_Task details:_
Lines from the one containing "[DFT (PBEsol)] BaNiO2" to the end of the entries below must be reproduced exactly, with both end lines kept and no other line added.

_Saved data entries:_
◇ ◇ ◇ ◇
DFT results

[DFT (PBEsol)] BaSbH (P1), +3% biaxial strain in the (010) plane: ⟨σ∥⟩ (tension positive) = 1.257 GPa
[DFT (PBEsol)] Ba2HgAs2 (Cmc2_1), (001) in-plane biaxial strain of -2.4%, no out-of-plane cell relaxation: ⟨σ∥⟩ (tension positive) = -2.684 GPa
[HSE06 hybrid DFT] ζ′-Au5Sn, biaxial ε∥ = +1.5%, (0001) plane: ⟨σ∥⟩ (tension positive) = 1.727 GPa
[r2SCAN meta-GGA] ordered Cd0.8Hg0.2S0.8Te0.2 (Cm), (001) in-plane biaxial strain of +1.6%, no out-of-plane cell relaxation: ⟨σ∥⟩ (tension positive) = 1.838 GPa
[DFT (PBEsol)] Mn2CoGe (P4/mmm), (001) in-plane biaxial strain of +3%, no out-of-plane cell relaxation: ⟨σ∥⟩ (tension positive) = 11.39 GPa
[MACE-MPA-0+D3(BJ) (machine-learned potential)] SnSi3O8 (C2), +4.5% biaxial strain in the (001) plane, other dimensions held: ⟨σ∥⟩ (tension positive) = 0.899 GPa
[DFT (PBEsol)] TiMo2TaSi4 (Pmm2), biaxial ε∥ = -2.4%, (100) plane: ⟨σ∥⟩ (tension positive) = -6.519 GPa
[r2SCAN meta-GGA] sodium antimony disulfide (C2/m), biaxial ε∥ = +1.5%, (001) plane: ⟨σ∥⟩ (tension positive) = 1.251 GPa
[DFT (PBEsol)] Ti2Co3Al (P4/mmm), biaxial ε∥ = -2.25%, (001) plane: ⟨σ∥⟩ (tension positive) = -3.054 GPa
[DFT-LDA] ordered Hf0.5Zr0.5IrCoIn (P-4m2), biaxial ε∥ = -0.8%, (001) plane: ⟨σ∥⟩ (tension positive) = -0.469 GPa
[r2SCAN meta-GGA] YbScRh2Te2 (P-4m2), +1% biaxial strain in the (001) plane: ⟨σ∥⟩ (tension positive) = 1.790 GPa
[DFT (PBEsol)] Ti3Cu (Pm-3m), biaxial ε∥ = -1%, (110) plane (remark: doubtful): ⟨σ∥⟩ (tension positive) = -1.032 GPa
[r2SCAN meta-GGA] SrCuO6I (P-31c), biaxial ε∥ = -3%, (0001) plane: ⟨σ∥⟩ (tension positive) = -7.527 GPa
[r2SCAN meta-GGA] U3ReO12 (Im-3m), (110) in-plane biaxial strain of +2.25%, no out-of-plane cell relaxation: ⟨σ∥⟩ (tension positive) = 7.115 GPa
[DFT (PBEsol)] Lu4CuIn3 (P4/mmm), biaxial ε∥ = +2.4%, (001) plane: ⟨σ∥⟩ (tension positive) = 1.435 GPa
[DFT (PBEsol)] Ni2GeSi (P4/nmm), +1.5% biaxial strain in the (001) plane: ⟨σ∥⟩ (tension positive) = 3.981 GPa
[r2SCAN+rVV10] Mo4S3SeTe4 (P3m1), +3% biaxial strain in the (0001) plane: ⟨σ∥⟩ (tension positive) = 5.356 GPa
[DFT (PBEsol)] Ge5C7 (Cm), -1.2% biaxial strain in the (001) plane: ⟨σ∥⟩ (tension positive) = -2.916 GPa
[DFT (PBEsol)] PdSn4 (Ccce), biaxial ε∥ = +2%, (001) plane: ⟨σ∥⟩ (tension positive) = 1.283 GPa
[r2SCAN meta-GGA] CaPdBN (P4/nmm), biaxial ε∥ = +3%, (110) plane: ⟨σ∥⟩ (tension positive) = 7.806 GPa
[r2SCAN meta-GGA] Hf2GeSiO8 (I-4), +1% biaxial strain in the (001) plane: ⟨σ∥⟩ (tension positive) = 4.998 GPa
[DFT (PBEsol)] FeZn6 (Fm-3m), biaxial ε∥ = +2%, (111) plane: ⟨σ∥⟩ (tension positive) = 4.028 GPa
[rVV10] ordered Ti0.25Zr0.75S0.25Se1.75 (P3m1), (0001) in-plane biaxial strain of +3.6%, no out-of-plane cell relaxation: ⟨σ∥⟩ (tension positive) = 4.120 GPa
[DFT (PBEsol)] Co2Pt (P-3m1), biaxial ε∥ = +2%, (0001) plane: ⟨σ∥⟩ (tension positive) = 9.118 GPa
[DFT (PBEsol)] BaNiO2 (Cmcm), +2.4% biaxial strain in the (100) plane, other dimensions held: ⟨σ∥⟩ (tension positive) = 4.517 GPa
[r2SCAN meta-GGA] ordered Hf1.5Ti0.5CS (P-3m1), biaxial ε∥ = -1.2%, (0001) plane: ⟨σ∥⟩ (tension positive) = -4.780 GPa
[DFT (PBEsol)] Ag3Au3In2 (C2), biaxial ε∥ = +2%, (001) plane: ⟨σ∥⟩ (tension positive) = 1.649 GPa
[DFT (PBEsol)] Ti3Cu4 (I4/mmm), -2.4% biaxial strain in the (001) plane (remark: doubtful): ⟨σ∥⟩ (tension positive) = -4.994 GPa
[r2SCAN meta-GGA] InGa3N3Sb (Cm), +2.4% biaxial strain in the (001) plane, other dimensions held: ⟨σ∥⟩ (tension positive) = 3.035 GPa
[r2SCAN meta-GGA] cubic BTO (Pm-3m), biaxial ε∥ = -2.4%, (001) plane: ⟨σ∥⟩ (tension positive) = -9.504 GPa
[DFT (PBEsol)] Ba6SnO8 (Fm-3m), (001) in-plane biaxial strain of +3%, no out-of-plane cell relaxation: ⟨σ∥⟩ (tension positive) = 4.672 GPa
[DFT (PBEsol)] PdNi2 (P-3m1), biaxial ε∥ = -0.75%, (0001) plane: ⟨σ∥⟩ (tension positive) = -3.188 GPa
◇ ◇ ◇ ◇
_Exercise response:_
[DFT (PBEsol)] BaNiO2 (Cmcm), +2.4% biaxial strain in the (100) plane, other dimensions held: ⟨σ∥⟩ (tension positive) = 4.517 GPa
[r2SCAN meta-GGA] ordered Hf1.5Ti0.5CS (P-3m1), biaxial ε∥ = -1.2%, (0001) plane: ⟨σ∥⟩ (tension positive) = -4.780 GPa
[DFT (PBEsol)] Ag3Au3In2 (C2), biaxial ε∥ = +2%, (001) plane: ⟨σ∥⟩ (tension positive) = 1.649 GPa
[DFT (PBEsol)] Ti3Cu4 (I4/mmm), -2.4% biaxial strain in the (001) plane (remark: doubtful): ⟨σ∥⟩ (tension positive) = -4.994 GPa
[r2SCAN meta-GGA] InGa3N3Sb (Cm), +2.4% biaxial strain in the (001) plane, other dimensions held: ⟨σ∥⟩ (tension positive) = 3.035 GPa
[r2SCAN meta-GGA] cubic BTO (Pm-3m), biaxial ε∥ = -2.4%, (001) plane: ⟨σ∥⟩ (tension positive) = -9.504 GPa
[DFT (PBEsol)] Ba6SnO8 (Fm-3m), (001) in-plane biaxial strain of +3%, no out-of-plane cell relaxation: ⟨σ∥⟩ (tension positive) = 4.672 GPa
[DFT (PBEsol)] PdNi2 (P-3m1), biaxial ε∥ = -0.75%, (0001) plane: ⟨σ∥⟩ (tension positive) = -3.188 GPa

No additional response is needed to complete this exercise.